WORK REQUIRED: Only one stretch of the data below is wanted: the lines starting at the one with "r²SCAN gives tetragonal ScNi2Cu" and ending at the one with "r2SCAN+U predicts that", both included, given again exactly.

ENTRIES SHOWN:
================================
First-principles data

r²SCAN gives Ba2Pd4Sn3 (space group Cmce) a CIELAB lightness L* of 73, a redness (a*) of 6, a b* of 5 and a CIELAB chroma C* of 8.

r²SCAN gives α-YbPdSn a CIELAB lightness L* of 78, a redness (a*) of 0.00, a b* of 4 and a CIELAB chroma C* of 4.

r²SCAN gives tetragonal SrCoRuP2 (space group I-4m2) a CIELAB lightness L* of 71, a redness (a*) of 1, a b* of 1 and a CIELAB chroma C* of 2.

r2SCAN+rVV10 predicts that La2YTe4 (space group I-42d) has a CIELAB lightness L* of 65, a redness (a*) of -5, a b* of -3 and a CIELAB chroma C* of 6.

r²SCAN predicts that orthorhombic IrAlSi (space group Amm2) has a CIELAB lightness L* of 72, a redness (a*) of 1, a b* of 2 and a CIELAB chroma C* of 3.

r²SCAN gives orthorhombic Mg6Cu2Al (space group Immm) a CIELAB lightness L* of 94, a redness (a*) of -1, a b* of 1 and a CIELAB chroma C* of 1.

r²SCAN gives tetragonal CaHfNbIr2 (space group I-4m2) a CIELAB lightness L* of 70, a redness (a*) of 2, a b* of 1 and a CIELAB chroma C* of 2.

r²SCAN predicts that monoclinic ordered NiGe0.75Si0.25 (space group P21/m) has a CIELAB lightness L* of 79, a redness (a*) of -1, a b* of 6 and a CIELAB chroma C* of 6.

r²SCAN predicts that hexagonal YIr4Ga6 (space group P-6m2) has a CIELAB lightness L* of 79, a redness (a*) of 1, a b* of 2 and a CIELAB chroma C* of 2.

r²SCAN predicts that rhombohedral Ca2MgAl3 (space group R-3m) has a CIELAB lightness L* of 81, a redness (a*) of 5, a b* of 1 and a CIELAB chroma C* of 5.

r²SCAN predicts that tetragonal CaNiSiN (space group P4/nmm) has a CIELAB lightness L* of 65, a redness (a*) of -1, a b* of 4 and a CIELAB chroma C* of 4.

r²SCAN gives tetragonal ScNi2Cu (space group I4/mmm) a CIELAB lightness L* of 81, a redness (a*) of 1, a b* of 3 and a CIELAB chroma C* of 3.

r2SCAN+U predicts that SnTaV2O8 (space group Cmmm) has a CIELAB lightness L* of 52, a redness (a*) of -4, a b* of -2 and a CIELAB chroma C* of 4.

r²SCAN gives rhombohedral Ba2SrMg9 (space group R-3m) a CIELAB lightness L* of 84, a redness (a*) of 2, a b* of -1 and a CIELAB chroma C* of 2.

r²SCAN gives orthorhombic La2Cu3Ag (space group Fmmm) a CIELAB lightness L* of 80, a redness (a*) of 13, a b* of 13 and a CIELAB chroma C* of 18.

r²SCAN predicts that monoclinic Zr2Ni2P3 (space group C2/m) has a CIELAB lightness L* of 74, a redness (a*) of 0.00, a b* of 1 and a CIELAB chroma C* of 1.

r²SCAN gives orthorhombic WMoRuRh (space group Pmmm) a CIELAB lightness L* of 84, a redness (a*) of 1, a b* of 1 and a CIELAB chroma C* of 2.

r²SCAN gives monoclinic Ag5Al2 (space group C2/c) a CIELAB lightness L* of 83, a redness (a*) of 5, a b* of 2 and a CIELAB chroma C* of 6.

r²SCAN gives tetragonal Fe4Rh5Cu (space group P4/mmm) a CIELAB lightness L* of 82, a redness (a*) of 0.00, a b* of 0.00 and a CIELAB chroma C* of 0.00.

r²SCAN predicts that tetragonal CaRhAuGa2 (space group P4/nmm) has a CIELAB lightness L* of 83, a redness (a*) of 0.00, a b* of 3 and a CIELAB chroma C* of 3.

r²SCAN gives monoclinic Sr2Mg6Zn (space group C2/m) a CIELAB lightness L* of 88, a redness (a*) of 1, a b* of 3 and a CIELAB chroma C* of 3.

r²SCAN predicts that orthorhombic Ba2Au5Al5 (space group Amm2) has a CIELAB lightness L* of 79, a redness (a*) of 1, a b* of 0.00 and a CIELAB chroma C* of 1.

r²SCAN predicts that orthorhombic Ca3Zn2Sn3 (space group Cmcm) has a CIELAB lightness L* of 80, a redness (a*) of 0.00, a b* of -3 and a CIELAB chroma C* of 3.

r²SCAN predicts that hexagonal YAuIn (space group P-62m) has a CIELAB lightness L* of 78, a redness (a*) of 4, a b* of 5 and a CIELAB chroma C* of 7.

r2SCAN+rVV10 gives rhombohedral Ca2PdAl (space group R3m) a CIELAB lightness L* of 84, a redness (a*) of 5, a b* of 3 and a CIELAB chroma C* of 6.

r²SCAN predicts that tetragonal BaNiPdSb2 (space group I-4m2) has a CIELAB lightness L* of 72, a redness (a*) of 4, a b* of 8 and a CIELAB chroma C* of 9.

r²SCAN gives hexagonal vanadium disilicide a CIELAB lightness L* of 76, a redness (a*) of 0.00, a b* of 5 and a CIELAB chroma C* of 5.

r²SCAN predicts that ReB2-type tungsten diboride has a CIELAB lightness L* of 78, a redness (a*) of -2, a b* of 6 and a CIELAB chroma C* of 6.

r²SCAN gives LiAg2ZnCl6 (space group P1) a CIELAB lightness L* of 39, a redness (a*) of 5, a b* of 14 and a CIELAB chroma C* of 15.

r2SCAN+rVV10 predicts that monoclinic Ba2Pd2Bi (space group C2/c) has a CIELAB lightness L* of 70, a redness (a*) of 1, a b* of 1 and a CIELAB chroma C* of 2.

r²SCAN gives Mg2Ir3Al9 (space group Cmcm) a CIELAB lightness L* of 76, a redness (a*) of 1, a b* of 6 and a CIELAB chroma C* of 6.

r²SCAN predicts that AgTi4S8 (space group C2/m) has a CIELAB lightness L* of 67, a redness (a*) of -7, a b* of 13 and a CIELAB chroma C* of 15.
================================
EXPECTED ANSWER:
r²SCAN gives tetragonal ScNi2Cu (space group I4/mmm) a CIELAB lightness L* of 81, a redness (a*) of 1, a b* of 3 and a CIELAB chroma C* of 3.

r2SCAN+U predicts that SnTaV2O8 (space group Cmmm) has a CIELAB lightness L* of 52, a redness (a*) of -4, a b* of -2 and a CIELAB chroma C* of 4.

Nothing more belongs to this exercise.